Problem details.
Which lines in the data below contain the word "r²SCAN"? Copy each of them.

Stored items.
++++++++++

Simulation summary

| Crystal | Symmetry | Case | Theory | Remark | Surface formation energy [J m⁻²] |
|---|---|---|---|---|---|
| CdMg$_3$Se$_4$ (1 1 0) surface | Pmn2$_1$ | - | DFT-r2SCAN | - | 0.5 |
| NdMg5Ni | Cmcm | (131) surface, no spin | DFT-PBEsol | - | 0.9 |
| N$_5$Sc$_6$ (1 3 1) surface | C2/m | - | r²SCAN+rVV10 | - | 1.6 |
| chalcopyrite cadmium tin phosphide (0 0 1) surface | I$\bar{4}$2d | - | r²SCAN+rVV10 | may be polar | 1.0 |
| CdHg$_2$Se$_3$ (1 3 $\bar{3}$) surface | Cc | - | r²SCAN+rVV10 | - | 0.4 |
| Ge$_2$O$_7$Sr$_2$Zn melilite (2 2 1) surface | - | - | DFT-r2SCAN | - | 1.1 |
| Pd$_5$Te$_6$ (1 0 $\bar{1}$) surface | C2/m | - | DFT-r2SCAN | - | 0.4 |
| MnZrO3 | R3c | (0001) surface | r²SCAN+U | - | 1.5 |
| BaO$_2$Y$_2$ (1 0 7) surface | I4/mmm | - | r²SCAN+rVV10 | - | 0.8 |
| Bi$_5$PS$_6$ (0 0 1) surface | C2/m | - | DFT-r2SCAN | - | 0.1 |
| W15MoB16 | C2 | (010) surface | DFT-r2SCAN | - | 2.6 |
| Cd$_2$MgTe$_3$ (1 3 $\bar{3}$) surface | Cc | - | r²SCAN+rVV10 | - | 0.4 |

++++++++++

Solution.
| N$_5$Sc$_6$ (1 3 1) surface | C2/m | - | r²SCAN+rVV10 | - | 1.6 |
| chalcopyrite cadmium tin phosphide (0 0 1) surface | I$\bar{4}$2d | - | r²SCAN+rVV10 | may be polar | 1.0 |
| CdHg$_2$Se$_3$ (1 3 $\bar{3}$) surface | Cc | - | r²SCAN+rVV10 | - | 0.4 |
| MnZrO3 | R3c | (0001) surface | r²SCAN+U | - | 1.5 |
| BaO$_2$Y$_2$ (1 0 7) surface | I4/mmm | - | r²SCAN+rVV10 | - | 0.8 |
| Cd$_2$MgTe$_3$ (1 3 $\bar{3}$) surface | Cc | - | r²SCAN+rVV10 | - | 0.4 |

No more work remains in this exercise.